Restate the data that follows exactly as it stands, beginning with the first line and ending with the line that contains "Pt 1.654 6.704 12.319".

» **Data provided**:
......

Relaxed surfaces of Pt2B (Pnnm)

Miller indices refer to the conventional cell with roughly a = 4.3 Å, b = 5.6 Å, c = 3.3 Å. A slab's termination, or an adsorbate's site, needn't be the most stable one. Unless it was free, the lattice is the bulk crystal's, which may come from another functional.

A (110) slab (6 B and 12 Pt atoms), relaxed in RPBE:
18
Lattice="3.3087 0 0 0 7.1241 0 0 0 23.9323" pbc="T T F"
Pt 0 6.4 7.257
Pt 1.654 1.383 8.164
B 1.654 6.26 8.541
B 0 2.714 8.563
Pt 1.654 4.072 8.706
Pt 0 6.108 9.997
Pt 0 1.787 10.549
Pt 1.654 3.929 11.613
B 1.654 1.754 11.966
B 0 5.317 11.966
Pt 1.654 6.704 12.319
Pt 0 1.722 13.383
Pt 0 4.525 13.936
Pt 1.654 6.561 15.226
B 0 0.795 15.369
B 1.654 4.373 15.391
Pt 1.654 2.126 15.768
Pt 0 4.234 16.675

A (110) slab with C added as an adsorbate (12 B, 1 C and 24 Pt atoms), relaxed in RPBE with the first 24 atoms held:
37
Lattice="6.6175 0 0 0 7.1241 0 0 0 23.9323" pbc="T T F"
Pt 0 6.4 6.007
Pt 3.309 6.4 6.007
Pt 1.654 1.383 6.914
Pt 4.963 1.383 6.914
B 0 2.714 7.313
B 3.309 2.714 7.313
B 1.654 6.26 7.291
B 4.963 6.26 7.291
Pt 1.654 4.072 7.456
Pt 4.963 4.072 7.456
Pt 0 6.108 8.747
Pt 3.309 6.108 8.747
Pt 0 1.787 9.299
Pt 3.309 1.787 9.299
Pt 1.654 3.929 10.363
Pt 4.963 3.929 10.363
B 1.654 1.754 10.716
B 4.963 1.754 10.716
B 0 5.317 10.716
B 3.309 5.317 10.716
Pt 1.654 6.704 11.069
Pt 4.963 6.704 11.069
Pt 0 1.722 12.133
Pt 3.309 1.722 12.133
B 1.654 3.234 12.584
Pt 3.31 4.565 12.696
Pt 6.617 4.565 12.696
B 4.963 4.31 14.112
Pt 4.963 6.527 14.128
B 3.336 0.77 14.152
B 6.59 0.77 14.152
Pt 1.654 6.552 14.216
Pt 1.654 2.161 14.416
Pt 4.963 2.128 14.486
Pt 3.324 4.211 15.49
Pt 6.603 4.211 15.49
C 1.654 5.155 15.558

A (110) slab with C added as an adsorbate (12 B, 1 C and 24 Pt atoms), relaxed in RPBE with the first 24 atoms held:
37
Lattice="6.6175 0 0 0 7.1241 0 0 0 23.9323" pbc="T T F"
Pt 0 6.4 6.007
Pt 3.309 6.4 6.007
Pt 1.654 1.383 6.914
Pt 4.963 1.383 6.914
B 0 2.714 7.313
B 3.309 2.714 7.313
B 1.654 6.26 7.291
B 4.963 6.26 7.291
Pt 1.654 4.072 7.456
Pt 4.963 4.072 7.456
Pt 0 6.108 8.747
Pt 3.309 6.108 8.747
Pt 0 1.787 9.299
Pt 3.309 1.787 9.299
Pt 1.654 3.929 10.363
Pt 4.963 3.929 10.363
B 1.654 1.754 10.716
B 4.963 1.754 10.716
B 0 5.317 10.716
B 3.309 5.317 10.716
Pt 1.654 6.704 11.069
Pt 4.963 6.704 11.069
Pt 0 1.722 12.133
Pt 3.309 1.722 12.133
Pt 0 4.484 12.692
Pt 3.309 4.517 12.669
B 3.309 0.589 13.948
Pt 1.576 6.527 13.979
Pt 5.042 6.527 13.979
B 1.677 4.381 14.107
B 4.94 4.381 14.107
B 0 0.826 14.319
Pt 1.88 2.068 14.604
Pt 4.737 2.068 14.604
Pt 0 3.982 15.386
Pt 3.309 4.362 15.396
C 0 2.02 15.473

A (110) slab (12 B and 24 Pt atoms), relaxed in RPBE with the first 24 atoms held:
36
Lattice="6.6175 0 0 0 7.1241 0 0 0 23.9323" pbc="T T F"
Pt 0 6.4 6.007
Pt 3.309 6.4 6.007
Pt 1.654 1.383 6.914
Pt 4.963 1.383 6.914
B 0 2.714 7.313
B 3.309 2.714 7.313
B 1.654 6.26 7.291
B 4.963 6.26 7.291
Pt 1.654 4.072 7.456
Pt 4.963 4.072 7.456
Pt 0 6.108 8.747
Pt 3.309 6.108 8.747
Pt 0 1.787 9.299
Pt 3.309 1.787 9.299
Pt 1.654 3.929 10.363
Pt 4.963 3.929 10.363
B 1.654 1.754 10.716
B 4.963 1.754 10.716
B 0 5.317 10.716
B 3.309 5.317 10.716
Pt 1.654 6.704 11.069
Pt 4.963 6.704 11.069
Pt 0 1.722 12.133
Pt 3.309 1.722 12.133
B 1.654 3.28 12.596
Pt 3.365 4.543 12.671
Pt 6.561 4.543 12.671
Pt 4.963 6.599 14.052
B 3.317 0.817 14.191
B 6.609 0.817 14.191
Pt 1.654 6.612 14.23
Pt 1.654 2.227 14.447
B 4.963 4.439 14.366
Pt 4.963 2.214 14.496
Pt 0.189 4.414 15.326
Pt 3.12 4.414 15.326

A (110) slab with CH3 added as an adsorbate (12 B, 1 C, 3 H and 24 Pt atoms), relaxed in RPBE with the first 24 atoms held:
40
Lattice="6.6175 0 0 0 7.1241 0 0 0 23.9323" pbc="T T F"
Pt 0 6.4 6.007
Pt 3.309 6.4 6.007
Pt 1.654 1.383 6.914
Pt 4.963 1.383 6.914
B 0 2.714 7.313
B 3.309 2.714 7.313
B 1.654 6.26 7.291
B 4.963 6.26 7.291
Pt 1.654 4.072 7.456
Pt 4.963 4.072 7.456
Pt 0 6.108 8.747
Pt 3.309 6.108 8.747
Pt 0 1.787 9.299
Pt 3.309 1.787 9.299
Pt 1.654 3.929 10.363
Pt 4.963 3.929 10.363
B 1.654 1.754 10.716
B 4.963 1.754 10.716
B 0 5.317 10.716
B 3.309 5.317 10.716
Pt 1.654 6.704 11.069
Pt 4.963 6.704 11.069
Pt 0 1.722 12.133
Pt 3.309 1.722 12.133
Pt 0.001 4.453 12.746
Pt 3.309 4.53 12.684
Pt 1.656 6.543 13.966
Pt 4.966 6.543 13.969
B 0.002 0.772 14.092
B 3.312 0.772 14.112
B 4.982 4.354 14.144
B 1.633 4.356 14.151
Pt 1.66 2.111 14.498
Pt 4.962 2.112 14.499
Pt 3.31 4.221 15.405
Pt 0.004 4.201 15.534
C 0.037 3.937 17.604
H 0.548 3.007 17.883
H 5.617 3.899 17.97
H 0.547 4.804 18.049

A (110) slab with CH3 added as an adsorbate (12 B, 1 C, 3 H and 24 Pt atoms), relaxed in RPBE with the first 24 atoms held:
40
Lattice="6.6175 0 0 0 7.1241 0 0 0 23.9323" pbc="T T F"
Pt 0 6.4 6.007
Pt 3.309 6.4 6.007
Pt 1.654 1.383 6.914
Pt 4.963 1.383 6.914
B 0 2.714 7.313
B 3.309 2.714 7.313
B 1.654 6.26 7.291
B 4.963 6.26 7.291
Pt 1.654 4.072 7.456
Pt 4.963 4.072 7.456
Pt 0 6.108 8.747
Pt 3.309 6.108 8.747
Pt 0 1.787 9.299
Pt 3.309 1.787 9.299
Pt 1.654 3.929 10.363
Pt 4.963 3.929 10.363
B 1.654 1.754 10.716
B 4.963 1.754 10.716
B 0 5.317 10.716
B 3.309 5.317 10.716
Pt 1.654 6.704 11.069
Pt 4.963 6.704 11.069
Pt 0 1.722 12.133
Pt 3.309 1.722 12.133
Pt 3.391 4.511 12.721
Pt 6.535 4.511 12.721
B 1.654 4.353 13.939
Pt 1.654 6.581 13.91
Pt 4.963 6.598 14.041
B 3.323 0.822 14.121
B 6.603 0.822 14.121
B 4.963 4.446 14.371
Pt 1.654 2.114 14.465
Pt 4.963 2.229 14.459
Pt 0.221 4.295 15.466
Pt 3.088 4.295 15.466
C 1.654 4.291 17.299
H 0.795 4.892 17.672
H 2.514 4.892 17.672
H 1.654 3.309 17.778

......

» **Answer space**:
Relaxed surfaces of Pt2B (Pnnm)

Miller indices refer to the conventional cell with roughly a = 4.3 Å, b = 5.6 Å, c = 3.3 Å. A slab's termination, or an adsorbate's site, needn't be the most stable one. Unless it was free, the lattice is the bulk crystal's, which may come from another functional.

A (110) slab (6 B and 12 Pt atoms), relaxed in RPBE:
18
Lattice="3.3087 0 0 0 7.1241 0 0 0 23.9323" pbc="T T F"
Pt 0 6.4 7.257
Pt 1.654 1.383 8.164
B 1.654 6.26 8.541
B 0 2.714 8.563
Pt 1.654 4.072 8.706
Pt 0 6.108 9.997
Pt 0 1.787 10.549
Pt 1.654 3.929 11.613
B 1.654 1.754 11.966
B 0 5.317 11.966
Pt 1.654 6.704 12.319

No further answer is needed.